**Task objective**
Output only the lines below that start at the line containing "According to ωB97M-V//r²SCAN+rVV10, GeCl4" and end at the line containing "According to r²SCAN-D4//ωB97M-V, the", with both ends kept.

#### Records provided

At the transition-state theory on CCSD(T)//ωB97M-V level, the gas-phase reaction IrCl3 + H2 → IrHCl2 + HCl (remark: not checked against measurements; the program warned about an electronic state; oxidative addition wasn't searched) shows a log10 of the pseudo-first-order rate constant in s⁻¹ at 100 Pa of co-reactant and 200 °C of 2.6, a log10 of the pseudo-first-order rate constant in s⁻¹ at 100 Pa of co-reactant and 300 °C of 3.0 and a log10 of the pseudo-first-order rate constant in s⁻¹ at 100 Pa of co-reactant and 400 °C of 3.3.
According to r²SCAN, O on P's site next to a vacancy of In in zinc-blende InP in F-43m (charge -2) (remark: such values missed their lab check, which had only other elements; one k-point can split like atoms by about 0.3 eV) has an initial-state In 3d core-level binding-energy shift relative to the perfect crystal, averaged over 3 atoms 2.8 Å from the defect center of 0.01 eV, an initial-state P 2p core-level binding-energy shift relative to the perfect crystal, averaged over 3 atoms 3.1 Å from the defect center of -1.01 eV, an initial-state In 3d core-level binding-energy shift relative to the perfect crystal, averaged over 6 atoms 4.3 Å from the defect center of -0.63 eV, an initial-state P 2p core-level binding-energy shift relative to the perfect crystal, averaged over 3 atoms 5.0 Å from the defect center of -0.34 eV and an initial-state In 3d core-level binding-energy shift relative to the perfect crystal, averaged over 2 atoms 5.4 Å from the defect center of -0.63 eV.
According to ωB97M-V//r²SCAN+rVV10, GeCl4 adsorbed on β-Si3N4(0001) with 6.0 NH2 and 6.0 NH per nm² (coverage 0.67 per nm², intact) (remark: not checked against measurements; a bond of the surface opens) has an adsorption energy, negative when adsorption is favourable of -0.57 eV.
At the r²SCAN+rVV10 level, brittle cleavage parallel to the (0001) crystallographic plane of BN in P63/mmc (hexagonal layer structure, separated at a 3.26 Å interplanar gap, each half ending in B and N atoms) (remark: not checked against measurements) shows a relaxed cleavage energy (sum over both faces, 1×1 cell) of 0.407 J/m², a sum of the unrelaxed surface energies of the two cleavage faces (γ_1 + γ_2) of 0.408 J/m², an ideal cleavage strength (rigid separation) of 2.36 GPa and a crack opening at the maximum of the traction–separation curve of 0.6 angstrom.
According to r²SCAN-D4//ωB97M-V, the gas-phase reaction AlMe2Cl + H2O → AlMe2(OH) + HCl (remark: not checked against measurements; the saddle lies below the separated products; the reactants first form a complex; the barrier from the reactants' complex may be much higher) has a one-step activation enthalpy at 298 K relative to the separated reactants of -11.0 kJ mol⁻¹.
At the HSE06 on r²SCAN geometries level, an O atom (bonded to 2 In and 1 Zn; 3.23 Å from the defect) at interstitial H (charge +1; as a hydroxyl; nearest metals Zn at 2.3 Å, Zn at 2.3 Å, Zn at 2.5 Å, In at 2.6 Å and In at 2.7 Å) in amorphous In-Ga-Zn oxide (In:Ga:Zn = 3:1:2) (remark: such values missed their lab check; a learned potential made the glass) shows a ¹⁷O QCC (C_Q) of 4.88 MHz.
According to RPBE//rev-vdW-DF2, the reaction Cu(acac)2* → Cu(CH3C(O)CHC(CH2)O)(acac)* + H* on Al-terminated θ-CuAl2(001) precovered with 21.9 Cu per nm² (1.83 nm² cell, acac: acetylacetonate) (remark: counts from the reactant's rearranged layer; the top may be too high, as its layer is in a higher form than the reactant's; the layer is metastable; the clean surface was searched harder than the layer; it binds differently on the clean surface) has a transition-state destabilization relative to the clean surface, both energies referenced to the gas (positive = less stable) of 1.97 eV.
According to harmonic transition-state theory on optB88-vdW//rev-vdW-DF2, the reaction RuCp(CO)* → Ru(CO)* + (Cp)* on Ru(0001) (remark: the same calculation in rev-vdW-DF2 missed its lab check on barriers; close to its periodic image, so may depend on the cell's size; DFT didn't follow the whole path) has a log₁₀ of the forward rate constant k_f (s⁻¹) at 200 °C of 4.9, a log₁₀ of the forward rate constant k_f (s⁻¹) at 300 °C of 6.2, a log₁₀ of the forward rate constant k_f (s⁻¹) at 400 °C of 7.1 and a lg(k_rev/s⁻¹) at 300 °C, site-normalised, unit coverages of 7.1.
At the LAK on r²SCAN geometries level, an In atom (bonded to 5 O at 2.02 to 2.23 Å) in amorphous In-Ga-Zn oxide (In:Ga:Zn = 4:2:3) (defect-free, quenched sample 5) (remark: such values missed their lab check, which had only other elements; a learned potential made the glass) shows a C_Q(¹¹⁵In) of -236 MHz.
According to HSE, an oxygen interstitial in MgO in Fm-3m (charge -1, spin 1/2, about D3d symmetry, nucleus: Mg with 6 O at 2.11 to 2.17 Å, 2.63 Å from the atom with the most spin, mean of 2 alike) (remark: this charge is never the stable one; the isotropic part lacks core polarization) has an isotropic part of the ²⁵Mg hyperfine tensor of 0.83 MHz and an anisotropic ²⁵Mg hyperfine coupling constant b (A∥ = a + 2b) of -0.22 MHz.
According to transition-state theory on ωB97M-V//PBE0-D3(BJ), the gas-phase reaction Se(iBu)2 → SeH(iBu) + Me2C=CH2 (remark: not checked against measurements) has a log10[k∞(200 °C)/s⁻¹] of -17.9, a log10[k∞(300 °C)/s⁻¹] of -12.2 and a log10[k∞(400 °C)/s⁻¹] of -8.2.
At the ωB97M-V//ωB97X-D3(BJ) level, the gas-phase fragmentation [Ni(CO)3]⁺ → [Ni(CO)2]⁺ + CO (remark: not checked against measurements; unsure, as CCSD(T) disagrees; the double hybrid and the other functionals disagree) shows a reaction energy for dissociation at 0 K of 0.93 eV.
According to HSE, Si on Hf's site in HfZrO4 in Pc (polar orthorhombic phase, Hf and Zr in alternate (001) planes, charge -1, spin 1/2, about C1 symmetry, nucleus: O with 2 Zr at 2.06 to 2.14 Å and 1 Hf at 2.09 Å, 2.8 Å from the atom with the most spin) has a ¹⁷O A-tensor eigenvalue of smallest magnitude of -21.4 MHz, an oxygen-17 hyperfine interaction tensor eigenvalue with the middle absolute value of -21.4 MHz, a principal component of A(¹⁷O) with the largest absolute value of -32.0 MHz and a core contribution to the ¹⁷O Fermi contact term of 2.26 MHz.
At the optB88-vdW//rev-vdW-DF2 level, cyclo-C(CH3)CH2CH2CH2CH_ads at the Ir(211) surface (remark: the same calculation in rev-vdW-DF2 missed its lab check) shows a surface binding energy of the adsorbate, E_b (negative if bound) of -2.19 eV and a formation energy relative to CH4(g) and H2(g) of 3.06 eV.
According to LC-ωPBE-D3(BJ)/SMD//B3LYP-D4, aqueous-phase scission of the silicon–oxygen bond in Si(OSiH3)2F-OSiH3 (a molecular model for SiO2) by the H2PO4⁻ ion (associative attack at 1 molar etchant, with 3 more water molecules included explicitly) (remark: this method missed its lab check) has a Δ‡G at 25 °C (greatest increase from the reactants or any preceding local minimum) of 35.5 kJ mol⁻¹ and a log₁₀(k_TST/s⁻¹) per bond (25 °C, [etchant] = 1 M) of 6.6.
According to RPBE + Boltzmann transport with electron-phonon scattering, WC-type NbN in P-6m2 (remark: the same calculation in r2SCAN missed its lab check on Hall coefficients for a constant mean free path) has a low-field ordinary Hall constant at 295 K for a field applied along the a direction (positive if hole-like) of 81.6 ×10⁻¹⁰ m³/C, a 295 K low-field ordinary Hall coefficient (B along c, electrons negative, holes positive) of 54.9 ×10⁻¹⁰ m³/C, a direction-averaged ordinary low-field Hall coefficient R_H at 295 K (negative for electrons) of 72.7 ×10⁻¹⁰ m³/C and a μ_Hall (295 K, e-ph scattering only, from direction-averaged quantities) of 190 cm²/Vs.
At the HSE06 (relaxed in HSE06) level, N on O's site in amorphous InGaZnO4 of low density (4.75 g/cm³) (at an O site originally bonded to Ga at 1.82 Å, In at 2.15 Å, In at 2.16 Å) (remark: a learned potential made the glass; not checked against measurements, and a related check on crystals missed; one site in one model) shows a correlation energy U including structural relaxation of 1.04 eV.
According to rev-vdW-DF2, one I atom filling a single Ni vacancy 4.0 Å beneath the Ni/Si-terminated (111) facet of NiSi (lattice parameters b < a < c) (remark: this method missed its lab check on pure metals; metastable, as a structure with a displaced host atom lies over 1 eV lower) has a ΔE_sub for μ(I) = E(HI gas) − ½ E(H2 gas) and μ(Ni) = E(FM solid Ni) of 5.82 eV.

########
#### Records provided

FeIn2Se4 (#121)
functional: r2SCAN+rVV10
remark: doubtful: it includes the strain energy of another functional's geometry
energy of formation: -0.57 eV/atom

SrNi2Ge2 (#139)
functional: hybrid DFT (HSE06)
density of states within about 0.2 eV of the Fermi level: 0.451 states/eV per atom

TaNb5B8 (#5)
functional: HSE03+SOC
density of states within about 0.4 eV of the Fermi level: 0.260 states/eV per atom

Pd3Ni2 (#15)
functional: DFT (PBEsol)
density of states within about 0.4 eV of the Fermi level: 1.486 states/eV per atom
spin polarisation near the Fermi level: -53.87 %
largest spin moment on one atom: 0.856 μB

########
#### Records provided

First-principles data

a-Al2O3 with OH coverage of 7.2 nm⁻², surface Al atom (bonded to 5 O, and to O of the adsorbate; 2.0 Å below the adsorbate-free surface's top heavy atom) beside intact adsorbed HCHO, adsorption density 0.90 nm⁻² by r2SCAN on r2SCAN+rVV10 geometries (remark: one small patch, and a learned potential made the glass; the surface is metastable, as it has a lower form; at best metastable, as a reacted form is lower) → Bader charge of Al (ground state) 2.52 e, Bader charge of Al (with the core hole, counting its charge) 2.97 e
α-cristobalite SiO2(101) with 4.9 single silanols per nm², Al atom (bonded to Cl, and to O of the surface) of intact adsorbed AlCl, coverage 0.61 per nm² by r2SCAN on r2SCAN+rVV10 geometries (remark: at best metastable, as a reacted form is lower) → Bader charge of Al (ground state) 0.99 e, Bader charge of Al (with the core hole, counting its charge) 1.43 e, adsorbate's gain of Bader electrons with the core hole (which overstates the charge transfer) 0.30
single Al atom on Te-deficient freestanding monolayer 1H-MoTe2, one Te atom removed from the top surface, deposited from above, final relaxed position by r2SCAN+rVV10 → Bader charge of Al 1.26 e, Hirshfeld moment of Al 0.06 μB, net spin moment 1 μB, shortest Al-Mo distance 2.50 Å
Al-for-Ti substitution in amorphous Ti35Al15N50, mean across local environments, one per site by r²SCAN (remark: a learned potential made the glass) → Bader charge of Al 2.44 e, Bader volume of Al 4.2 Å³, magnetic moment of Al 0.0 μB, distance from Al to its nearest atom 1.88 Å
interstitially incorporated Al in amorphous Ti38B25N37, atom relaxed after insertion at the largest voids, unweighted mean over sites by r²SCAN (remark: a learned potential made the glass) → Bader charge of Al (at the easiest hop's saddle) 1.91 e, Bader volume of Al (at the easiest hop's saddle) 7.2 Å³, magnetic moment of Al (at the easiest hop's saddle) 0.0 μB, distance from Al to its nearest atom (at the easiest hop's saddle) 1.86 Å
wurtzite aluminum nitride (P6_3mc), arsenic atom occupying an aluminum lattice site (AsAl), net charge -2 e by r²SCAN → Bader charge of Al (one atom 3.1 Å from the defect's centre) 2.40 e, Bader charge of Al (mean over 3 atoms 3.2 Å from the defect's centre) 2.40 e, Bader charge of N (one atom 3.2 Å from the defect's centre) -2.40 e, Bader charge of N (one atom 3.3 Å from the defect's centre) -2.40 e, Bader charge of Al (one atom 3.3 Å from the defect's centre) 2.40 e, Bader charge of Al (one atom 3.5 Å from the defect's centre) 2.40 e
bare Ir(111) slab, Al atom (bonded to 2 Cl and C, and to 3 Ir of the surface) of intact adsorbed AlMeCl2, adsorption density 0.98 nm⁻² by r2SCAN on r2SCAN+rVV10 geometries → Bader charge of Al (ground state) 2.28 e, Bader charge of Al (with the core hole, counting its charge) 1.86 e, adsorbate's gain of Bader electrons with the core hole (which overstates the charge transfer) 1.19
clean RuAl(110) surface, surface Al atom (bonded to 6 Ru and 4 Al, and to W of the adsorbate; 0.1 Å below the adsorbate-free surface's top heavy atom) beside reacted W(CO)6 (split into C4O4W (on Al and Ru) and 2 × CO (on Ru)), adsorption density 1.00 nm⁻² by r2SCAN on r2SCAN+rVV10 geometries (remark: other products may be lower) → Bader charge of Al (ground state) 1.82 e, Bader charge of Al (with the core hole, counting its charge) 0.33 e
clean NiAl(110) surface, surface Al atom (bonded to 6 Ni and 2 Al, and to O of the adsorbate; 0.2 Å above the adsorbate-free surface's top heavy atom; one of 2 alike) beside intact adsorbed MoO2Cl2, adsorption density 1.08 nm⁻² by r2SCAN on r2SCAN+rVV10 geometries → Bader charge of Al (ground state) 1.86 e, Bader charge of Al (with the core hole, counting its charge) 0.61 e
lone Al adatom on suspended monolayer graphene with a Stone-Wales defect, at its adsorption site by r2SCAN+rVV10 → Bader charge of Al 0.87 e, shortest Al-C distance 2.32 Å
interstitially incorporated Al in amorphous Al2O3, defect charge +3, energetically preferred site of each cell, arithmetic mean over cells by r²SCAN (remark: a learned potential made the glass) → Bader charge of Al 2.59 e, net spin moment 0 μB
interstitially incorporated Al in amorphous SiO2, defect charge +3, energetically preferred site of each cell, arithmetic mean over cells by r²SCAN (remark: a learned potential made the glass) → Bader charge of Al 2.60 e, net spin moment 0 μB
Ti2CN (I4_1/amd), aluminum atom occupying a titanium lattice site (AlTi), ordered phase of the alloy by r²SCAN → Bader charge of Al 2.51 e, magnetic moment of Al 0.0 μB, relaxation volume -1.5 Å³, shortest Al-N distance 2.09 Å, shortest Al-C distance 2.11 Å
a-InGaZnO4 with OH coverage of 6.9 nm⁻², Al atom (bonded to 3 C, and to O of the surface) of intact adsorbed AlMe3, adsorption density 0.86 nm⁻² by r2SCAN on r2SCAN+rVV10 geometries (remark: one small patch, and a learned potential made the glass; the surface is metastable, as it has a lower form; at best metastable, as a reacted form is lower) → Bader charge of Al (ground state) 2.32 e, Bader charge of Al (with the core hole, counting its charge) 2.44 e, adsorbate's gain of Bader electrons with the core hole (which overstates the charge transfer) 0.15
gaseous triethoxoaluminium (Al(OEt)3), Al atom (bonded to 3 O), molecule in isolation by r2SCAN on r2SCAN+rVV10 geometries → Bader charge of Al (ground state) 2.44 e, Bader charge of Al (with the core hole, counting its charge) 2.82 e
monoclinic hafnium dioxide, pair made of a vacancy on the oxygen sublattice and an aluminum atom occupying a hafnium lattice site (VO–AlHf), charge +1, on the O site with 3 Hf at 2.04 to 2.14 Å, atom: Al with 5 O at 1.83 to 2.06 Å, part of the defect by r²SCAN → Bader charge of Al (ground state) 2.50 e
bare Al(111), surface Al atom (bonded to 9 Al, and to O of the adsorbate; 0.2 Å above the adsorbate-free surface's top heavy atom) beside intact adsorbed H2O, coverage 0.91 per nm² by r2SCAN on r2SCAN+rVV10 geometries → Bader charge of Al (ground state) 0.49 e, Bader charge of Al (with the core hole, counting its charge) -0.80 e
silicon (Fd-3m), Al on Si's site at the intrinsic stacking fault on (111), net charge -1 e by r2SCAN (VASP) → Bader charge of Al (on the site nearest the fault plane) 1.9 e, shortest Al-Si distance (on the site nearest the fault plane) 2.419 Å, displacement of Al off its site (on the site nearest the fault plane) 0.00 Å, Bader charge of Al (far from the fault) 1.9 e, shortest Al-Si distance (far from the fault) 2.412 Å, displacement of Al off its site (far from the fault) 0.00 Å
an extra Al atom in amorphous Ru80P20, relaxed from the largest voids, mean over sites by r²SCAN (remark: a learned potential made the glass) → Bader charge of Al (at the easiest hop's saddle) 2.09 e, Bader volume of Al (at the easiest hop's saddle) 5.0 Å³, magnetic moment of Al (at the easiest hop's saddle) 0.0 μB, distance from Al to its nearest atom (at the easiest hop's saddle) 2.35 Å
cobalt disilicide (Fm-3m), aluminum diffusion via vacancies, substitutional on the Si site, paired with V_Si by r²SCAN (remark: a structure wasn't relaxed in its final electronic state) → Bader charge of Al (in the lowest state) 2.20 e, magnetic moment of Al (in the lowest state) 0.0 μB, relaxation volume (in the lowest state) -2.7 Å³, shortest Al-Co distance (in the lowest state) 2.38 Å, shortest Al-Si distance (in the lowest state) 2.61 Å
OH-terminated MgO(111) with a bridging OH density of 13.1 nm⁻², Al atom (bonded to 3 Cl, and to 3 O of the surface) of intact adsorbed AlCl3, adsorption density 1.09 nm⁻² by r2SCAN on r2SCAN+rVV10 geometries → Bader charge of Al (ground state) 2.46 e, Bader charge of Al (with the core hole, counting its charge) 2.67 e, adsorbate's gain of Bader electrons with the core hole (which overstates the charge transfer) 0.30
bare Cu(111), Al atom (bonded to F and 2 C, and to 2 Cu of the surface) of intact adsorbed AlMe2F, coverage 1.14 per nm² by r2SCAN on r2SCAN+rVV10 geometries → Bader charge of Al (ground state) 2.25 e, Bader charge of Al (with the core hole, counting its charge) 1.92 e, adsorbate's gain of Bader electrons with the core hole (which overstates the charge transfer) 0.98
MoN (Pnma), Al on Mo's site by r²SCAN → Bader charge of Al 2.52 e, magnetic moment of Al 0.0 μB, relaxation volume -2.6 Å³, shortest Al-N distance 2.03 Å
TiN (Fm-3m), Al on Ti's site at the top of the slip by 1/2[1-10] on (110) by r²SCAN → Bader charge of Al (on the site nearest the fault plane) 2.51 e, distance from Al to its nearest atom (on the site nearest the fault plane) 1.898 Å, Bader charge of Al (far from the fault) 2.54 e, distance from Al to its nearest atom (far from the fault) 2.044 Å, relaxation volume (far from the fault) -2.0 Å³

########

**Task solution**
According to ωB97M-V//r²SCAN+rVV10, GeCl4 adsorbed on β-Si3N4(0001) with 6.0 NH2 and 6.0 NH per nm² (coverage 0.67 per nm², intact) (remark: not checked against measurements; a bond of the surface opens) has an adsorption energy, negative when adsorption is favourable of -0.57 eV.
At the r²SCAN+rVV10 level, brittle cleavage parallel to the (0001) crystallographic plane of BN in P63/mmc (hexagonal layer structure, separated at a 3.26 Å interplanar gap, each half ending in B and N atoms) (remark: not checked against measurements) shows a relaxed cleavage energy (sum over both faces, 1×1 cell) of 0.407 J/m², a sum of the unrelaxed surface energies of the two cleavage faces (γ_1 + γ_2) of 0.408 J/m², an ideal cleavage strength (rigid separation) of 2.36 GPa and a crack opening at the maximum of the traction–separation curve of 0.6 angstrom.
According to r²SCAN-D4//ωB97M-V, the gas-phase reaction AlMe2Cl + H2O → AlMe2(OH) + HCl (remark: not checked against measurements; the saddle lies below the separated products; the reactants first form a complex; the barrier from the reactants' complex may be much higher) has a one-step activation enthalpy at 298 K relative to the separated reactants of -11.0 kJ mol⁻¹.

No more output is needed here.